• [TASK BRIEF]:
Look through the data below, and copy each line that carries the word "materials".
=-=-=
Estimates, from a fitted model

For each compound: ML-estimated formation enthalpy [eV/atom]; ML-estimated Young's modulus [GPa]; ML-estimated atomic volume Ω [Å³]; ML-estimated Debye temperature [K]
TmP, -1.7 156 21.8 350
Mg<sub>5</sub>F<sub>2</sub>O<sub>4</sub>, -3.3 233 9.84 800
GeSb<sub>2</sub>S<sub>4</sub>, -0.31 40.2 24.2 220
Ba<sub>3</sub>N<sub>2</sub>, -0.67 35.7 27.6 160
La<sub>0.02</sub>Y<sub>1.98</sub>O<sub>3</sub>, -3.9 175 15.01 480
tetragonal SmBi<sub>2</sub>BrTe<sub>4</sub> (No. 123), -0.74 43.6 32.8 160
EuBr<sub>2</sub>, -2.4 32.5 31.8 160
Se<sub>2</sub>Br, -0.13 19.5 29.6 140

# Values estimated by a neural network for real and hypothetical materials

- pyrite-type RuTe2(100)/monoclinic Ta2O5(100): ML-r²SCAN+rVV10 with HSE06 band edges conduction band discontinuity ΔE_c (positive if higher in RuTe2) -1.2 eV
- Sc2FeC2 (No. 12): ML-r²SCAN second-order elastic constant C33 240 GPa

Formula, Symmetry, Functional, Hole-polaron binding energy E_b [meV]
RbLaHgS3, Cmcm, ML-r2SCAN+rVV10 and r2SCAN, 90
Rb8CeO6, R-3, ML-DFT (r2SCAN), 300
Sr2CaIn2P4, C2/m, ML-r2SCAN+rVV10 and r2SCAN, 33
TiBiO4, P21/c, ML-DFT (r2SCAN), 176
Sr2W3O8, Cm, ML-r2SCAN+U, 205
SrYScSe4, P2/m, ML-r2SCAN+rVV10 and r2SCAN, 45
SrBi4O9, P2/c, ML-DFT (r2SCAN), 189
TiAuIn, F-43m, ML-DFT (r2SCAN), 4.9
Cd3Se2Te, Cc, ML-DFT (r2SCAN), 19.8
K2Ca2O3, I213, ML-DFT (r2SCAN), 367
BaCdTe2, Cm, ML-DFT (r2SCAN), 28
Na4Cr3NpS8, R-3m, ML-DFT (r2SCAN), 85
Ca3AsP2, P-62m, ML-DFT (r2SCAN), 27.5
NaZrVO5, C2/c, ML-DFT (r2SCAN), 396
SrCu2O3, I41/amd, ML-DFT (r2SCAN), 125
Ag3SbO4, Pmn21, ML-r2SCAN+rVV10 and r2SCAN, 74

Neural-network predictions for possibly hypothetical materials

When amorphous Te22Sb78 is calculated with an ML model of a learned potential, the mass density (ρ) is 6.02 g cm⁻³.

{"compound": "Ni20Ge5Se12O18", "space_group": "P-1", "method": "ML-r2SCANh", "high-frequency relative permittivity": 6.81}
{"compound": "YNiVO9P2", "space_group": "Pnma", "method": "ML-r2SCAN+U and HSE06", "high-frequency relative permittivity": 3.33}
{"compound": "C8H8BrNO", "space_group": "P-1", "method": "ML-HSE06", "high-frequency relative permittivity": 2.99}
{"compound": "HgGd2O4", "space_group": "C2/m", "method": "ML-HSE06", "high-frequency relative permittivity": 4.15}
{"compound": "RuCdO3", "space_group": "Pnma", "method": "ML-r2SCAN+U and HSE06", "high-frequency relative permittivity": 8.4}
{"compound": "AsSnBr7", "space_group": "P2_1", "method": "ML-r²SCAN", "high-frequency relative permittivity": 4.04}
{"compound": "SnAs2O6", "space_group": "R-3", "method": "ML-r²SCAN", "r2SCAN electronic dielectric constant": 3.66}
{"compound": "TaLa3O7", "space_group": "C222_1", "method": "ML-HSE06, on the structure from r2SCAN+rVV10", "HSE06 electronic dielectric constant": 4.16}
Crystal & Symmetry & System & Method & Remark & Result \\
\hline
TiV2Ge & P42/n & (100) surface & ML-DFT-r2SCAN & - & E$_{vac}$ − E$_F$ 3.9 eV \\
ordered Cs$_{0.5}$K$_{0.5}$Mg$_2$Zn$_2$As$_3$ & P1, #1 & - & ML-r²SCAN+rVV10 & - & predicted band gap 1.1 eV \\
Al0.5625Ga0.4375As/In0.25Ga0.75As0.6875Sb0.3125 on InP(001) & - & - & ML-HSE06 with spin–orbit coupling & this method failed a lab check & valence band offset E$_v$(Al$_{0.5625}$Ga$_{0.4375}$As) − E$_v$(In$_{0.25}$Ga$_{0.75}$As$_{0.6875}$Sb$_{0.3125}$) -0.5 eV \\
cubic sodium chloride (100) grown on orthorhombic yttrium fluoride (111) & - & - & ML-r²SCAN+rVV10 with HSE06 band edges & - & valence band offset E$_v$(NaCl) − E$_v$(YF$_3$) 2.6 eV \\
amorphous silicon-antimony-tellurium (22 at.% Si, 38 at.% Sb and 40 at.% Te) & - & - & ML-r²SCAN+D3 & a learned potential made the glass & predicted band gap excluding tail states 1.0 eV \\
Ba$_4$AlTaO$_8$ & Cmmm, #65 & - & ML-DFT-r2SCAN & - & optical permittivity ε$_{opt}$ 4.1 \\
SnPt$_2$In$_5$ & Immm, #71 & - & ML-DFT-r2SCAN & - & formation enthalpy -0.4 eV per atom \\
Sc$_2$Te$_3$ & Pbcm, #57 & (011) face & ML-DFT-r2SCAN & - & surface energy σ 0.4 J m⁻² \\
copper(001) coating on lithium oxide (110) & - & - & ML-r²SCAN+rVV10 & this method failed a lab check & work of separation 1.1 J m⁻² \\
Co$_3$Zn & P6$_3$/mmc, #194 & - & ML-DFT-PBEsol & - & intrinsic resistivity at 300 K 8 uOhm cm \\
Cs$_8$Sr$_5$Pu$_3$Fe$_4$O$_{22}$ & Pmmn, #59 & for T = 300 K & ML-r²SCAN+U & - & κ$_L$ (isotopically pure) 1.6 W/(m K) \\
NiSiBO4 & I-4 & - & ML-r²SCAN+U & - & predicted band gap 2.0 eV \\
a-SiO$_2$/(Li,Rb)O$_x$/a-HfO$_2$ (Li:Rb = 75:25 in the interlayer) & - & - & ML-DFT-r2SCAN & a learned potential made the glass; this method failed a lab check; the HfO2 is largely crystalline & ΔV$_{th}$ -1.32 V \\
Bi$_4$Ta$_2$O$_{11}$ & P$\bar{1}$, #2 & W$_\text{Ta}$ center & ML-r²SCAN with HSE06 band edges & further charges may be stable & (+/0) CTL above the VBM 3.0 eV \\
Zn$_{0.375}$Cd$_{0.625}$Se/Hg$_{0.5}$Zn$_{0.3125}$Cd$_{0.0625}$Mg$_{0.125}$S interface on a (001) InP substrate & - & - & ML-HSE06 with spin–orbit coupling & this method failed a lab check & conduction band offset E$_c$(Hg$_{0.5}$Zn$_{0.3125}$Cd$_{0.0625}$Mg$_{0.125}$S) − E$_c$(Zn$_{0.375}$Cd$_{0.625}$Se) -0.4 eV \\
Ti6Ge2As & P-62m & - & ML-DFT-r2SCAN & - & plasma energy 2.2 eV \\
=-=-=
• [EXERCISE RESULT]:
# Values estimated by a neural network for real and hypothetical materials
Neural-network predictions for possibly hypothetical materials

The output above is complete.